● Goal of the exercise
Copy the lines below verbatim. Begin with the first and end with the line containing "DFT results".

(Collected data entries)
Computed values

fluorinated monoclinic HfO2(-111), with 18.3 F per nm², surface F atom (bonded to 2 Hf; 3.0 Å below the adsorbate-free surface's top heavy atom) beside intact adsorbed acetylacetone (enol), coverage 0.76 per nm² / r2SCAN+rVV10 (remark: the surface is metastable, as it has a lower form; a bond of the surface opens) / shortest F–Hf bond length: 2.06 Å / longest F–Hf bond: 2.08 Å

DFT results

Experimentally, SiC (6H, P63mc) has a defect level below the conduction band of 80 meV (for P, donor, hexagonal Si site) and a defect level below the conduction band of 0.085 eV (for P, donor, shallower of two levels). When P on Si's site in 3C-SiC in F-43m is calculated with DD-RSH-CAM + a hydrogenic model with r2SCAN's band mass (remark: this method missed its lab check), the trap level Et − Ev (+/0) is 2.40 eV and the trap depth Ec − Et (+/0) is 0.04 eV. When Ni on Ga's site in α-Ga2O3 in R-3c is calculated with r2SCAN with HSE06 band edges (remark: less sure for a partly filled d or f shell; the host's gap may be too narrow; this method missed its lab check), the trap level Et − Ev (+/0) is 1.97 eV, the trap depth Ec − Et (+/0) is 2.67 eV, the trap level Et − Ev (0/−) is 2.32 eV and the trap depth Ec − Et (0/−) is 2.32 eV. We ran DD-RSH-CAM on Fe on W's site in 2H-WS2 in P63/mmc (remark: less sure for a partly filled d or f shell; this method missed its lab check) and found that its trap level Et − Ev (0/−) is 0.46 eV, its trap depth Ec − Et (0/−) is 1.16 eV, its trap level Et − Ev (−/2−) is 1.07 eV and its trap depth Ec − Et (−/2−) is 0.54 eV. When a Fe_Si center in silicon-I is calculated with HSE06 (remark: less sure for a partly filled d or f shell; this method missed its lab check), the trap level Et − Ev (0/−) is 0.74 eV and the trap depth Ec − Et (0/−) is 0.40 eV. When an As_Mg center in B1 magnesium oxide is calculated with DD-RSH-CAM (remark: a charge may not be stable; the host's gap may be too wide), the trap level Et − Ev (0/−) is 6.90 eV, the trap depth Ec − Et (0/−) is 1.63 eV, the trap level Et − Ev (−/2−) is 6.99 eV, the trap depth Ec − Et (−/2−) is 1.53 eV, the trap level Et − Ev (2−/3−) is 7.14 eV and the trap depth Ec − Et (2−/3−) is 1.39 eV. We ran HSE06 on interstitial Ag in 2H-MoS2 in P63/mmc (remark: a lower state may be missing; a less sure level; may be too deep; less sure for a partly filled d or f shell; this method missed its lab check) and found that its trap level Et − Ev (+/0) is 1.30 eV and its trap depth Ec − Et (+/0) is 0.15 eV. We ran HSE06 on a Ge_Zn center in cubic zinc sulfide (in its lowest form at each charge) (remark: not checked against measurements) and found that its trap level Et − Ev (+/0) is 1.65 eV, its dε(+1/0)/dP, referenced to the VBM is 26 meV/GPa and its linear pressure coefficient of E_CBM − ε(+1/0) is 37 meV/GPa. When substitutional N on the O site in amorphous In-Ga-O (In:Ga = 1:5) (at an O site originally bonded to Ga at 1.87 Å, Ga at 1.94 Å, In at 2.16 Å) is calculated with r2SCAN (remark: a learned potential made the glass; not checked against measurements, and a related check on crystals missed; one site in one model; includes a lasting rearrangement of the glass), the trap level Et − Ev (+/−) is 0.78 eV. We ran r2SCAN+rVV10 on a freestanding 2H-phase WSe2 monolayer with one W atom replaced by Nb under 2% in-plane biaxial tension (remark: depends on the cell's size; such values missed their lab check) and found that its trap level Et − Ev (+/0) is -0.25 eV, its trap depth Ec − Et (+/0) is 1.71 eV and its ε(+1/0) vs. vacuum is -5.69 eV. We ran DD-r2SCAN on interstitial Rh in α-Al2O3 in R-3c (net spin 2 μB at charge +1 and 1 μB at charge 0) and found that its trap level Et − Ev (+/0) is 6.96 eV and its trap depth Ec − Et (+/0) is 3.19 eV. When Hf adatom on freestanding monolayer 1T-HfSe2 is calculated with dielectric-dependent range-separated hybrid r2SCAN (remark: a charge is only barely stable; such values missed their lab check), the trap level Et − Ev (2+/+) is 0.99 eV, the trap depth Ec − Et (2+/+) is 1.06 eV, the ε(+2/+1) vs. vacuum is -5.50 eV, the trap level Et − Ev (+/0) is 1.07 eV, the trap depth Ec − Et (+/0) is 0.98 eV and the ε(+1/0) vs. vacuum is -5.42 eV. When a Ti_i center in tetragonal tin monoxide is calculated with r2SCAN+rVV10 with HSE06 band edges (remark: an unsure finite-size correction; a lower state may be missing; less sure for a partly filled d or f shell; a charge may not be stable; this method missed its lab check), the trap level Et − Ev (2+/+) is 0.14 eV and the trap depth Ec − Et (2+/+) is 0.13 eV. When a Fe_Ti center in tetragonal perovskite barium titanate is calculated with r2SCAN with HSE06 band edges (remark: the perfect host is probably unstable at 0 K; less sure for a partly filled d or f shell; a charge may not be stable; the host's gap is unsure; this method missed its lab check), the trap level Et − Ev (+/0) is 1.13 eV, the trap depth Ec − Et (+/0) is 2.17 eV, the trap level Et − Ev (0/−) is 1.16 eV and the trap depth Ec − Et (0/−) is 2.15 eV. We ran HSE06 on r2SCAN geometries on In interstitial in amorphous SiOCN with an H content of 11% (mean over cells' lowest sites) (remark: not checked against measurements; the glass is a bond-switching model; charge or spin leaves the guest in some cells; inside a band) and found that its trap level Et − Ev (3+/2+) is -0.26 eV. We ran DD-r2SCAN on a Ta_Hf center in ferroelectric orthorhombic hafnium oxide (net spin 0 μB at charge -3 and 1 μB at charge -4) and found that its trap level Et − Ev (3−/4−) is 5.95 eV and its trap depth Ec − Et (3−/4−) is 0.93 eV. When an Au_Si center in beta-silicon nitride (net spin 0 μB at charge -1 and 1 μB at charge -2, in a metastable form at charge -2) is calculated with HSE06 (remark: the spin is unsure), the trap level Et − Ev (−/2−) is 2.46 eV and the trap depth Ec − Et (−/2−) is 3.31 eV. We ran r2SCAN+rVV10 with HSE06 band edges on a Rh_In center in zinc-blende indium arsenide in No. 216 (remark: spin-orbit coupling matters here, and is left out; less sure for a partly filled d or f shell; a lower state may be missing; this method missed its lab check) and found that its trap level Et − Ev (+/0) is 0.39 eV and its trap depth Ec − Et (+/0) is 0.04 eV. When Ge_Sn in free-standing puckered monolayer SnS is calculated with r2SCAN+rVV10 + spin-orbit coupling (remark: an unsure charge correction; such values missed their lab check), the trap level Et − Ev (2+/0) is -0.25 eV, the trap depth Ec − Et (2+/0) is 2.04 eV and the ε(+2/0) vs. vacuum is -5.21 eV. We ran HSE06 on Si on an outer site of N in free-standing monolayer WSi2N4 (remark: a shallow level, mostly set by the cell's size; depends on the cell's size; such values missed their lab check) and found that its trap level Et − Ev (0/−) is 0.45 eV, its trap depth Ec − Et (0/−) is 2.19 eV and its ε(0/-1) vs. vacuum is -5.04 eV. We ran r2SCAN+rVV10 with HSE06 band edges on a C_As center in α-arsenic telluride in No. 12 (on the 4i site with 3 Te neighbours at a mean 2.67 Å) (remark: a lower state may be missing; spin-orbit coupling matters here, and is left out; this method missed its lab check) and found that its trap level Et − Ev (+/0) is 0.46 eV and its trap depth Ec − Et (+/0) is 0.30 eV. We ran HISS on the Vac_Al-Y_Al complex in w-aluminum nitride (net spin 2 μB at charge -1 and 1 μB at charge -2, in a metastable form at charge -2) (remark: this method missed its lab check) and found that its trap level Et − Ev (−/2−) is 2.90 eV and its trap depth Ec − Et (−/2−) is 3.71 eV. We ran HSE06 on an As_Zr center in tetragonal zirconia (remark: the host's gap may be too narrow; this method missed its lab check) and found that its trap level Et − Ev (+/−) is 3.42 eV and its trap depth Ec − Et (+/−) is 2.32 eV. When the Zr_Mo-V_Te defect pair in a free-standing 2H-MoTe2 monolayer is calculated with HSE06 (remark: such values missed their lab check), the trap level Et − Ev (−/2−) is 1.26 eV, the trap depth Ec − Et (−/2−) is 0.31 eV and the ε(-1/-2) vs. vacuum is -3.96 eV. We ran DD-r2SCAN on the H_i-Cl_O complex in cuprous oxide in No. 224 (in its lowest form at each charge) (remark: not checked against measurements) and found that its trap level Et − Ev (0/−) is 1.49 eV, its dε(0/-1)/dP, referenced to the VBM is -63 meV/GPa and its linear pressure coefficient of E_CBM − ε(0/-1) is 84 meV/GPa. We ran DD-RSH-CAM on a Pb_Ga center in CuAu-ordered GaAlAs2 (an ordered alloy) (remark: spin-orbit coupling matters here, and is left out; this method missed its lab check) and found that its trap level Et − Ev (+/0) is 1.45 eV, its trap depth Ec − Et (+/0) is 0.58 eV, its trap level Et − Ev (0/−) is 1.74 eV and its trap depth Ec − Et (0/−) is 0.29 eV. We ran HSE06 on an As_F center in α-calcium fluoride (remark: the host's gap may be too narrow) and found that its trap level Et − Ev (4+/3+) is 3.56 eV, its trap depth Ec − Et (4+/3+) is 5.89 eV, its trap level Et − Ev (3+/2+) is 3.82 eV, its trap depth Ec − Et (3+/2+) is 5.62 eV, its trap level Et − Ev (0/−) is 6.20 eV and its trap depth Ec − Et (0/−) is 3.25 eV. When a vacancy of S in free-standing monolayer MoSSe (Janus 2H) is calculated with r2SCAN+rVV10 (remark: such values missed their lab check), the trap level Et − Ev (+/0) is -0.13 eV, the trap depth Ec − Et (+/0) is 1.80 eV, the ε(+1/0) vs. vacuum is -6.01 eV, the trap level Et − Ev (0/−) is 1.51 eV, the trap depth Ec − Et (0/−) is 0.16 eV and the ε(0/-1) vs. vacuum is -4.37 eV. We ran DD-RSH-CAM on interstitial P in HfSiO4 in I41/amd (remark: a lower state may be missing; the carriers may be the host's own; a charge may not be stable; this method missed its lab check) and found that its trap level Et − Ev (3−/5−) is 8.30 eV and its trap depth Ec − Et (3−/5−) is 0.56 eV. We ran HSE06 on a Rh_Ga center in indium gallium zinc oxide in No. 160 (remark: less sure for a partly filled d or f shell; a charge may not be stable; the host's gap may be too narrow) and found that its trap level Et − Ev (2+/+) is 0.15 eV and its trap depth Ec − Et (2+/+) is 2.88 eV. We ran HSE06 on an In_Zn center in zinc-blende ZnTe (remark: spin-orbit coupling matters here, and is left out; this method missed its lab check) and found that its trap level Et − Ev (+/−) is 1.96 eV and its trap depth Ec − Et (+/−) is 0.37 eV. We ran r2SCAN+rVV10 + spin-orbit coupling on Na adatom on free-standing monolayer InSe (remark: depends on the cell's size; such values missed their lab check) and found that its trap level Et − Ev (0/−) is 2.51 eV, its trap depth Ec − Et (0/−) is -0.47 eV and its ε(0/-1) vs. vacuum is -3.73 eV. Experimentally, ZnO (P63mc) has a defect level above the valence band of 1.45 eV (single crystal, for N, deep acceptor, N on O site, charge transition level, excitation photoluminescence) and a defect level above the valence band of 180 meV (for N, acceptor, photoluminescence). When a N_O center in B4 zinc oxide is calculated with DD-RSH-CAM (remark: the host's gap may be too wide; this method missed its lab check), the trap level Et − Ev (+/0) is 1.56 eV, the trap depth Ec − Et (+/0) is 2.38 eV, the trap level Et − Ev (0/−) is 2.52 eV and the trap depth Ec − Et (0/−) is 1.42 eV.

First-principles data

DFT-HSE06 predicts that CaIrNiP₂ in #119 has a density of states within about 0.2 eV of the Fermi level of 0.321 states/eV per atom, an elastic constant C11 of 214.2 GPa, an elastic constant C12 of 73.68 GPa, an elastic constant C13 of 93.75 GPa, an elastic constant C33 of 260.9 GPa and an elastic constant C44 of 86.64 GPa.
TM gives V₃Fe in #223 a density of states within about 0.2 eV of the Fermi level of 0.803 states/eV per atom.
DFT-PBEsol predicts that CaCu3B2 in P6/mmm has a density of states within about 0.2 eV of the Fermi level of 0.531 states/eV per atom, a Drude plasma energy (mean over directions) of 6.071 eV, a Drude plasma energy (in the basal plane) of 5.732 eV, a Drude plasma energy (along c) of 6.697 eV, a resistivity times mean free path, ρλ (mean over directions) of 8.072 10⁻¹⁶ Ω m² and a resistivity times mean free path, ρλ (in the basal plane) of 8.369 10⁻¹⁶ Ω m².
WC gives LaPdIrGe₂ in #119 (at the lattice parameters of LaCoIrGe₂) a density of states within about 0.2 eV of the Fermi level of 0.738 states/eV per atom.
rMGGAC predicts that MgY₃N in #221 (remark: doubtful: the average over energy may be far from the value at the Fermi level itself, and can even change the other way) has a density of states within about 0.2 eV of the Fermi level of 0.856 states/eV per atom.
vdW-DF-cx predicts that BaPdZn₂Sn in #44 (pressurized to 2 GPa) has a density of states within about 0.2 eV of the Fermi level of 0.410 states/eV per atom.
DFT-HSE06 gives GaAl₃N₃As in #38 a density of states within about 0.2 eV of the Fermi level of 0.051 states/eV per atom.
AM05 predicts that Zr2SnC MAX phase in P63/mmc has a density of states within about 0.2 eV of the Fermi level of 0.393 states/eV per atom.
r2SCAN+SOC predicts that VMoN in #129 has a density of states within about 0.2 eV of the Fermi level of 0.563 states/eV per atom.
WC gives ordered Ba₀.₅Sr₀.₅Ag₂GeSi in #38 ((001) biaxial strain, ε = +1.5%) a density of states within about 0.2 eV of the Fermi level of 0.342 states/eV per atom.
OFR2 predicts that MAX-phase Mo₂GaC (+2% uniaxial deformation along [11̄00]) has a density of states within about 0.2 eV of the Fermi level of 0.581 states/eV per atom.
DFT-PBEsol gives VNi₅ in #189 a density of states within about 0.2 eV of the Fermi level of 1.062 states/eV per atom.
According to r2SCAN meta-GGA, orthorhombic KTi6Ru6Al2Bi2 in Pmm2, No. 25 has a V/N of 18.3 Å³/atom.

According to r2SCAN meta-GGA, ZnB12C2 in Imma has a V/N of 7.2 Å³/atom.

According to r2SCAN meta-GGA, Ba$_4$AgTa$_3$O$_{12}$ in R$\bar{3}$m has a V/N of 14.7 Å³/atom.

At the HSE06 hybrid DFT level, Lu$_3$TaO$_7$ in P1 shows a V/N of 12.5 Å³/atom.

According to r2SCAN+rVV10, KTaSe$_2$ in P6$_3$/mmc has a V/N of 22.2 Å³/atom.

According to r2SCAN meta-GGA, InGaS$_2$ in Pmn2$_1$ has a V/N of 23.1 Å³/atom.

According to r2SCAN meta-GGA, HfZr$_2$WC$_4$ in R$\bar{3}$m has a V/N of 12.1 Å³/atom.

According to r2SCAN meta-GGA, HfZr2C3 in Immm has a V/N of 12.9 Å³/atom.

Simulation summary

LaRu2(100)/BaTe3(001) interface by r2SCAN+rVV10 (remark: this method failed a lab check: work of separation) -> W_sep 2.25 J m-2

● Solution to this exercise
Computed values

fluorinated monoclinic HfO2(-111), with 18.3 F per nm², surface F atom (bonded to 2 Hf; 3.0 Å below the adsorbate-free surface's top heavy atom) beside intact adsorbed acetylacetone (enol), coverage 0.76 per nm² / r2SCAN+rVV10 (remark: the surface is metastable, as it has a lower form; a bond of the surface opens) / shortest F–Hf bond length: 2.06 Å / longest F–Hf bond: 2.08 Å

DFT results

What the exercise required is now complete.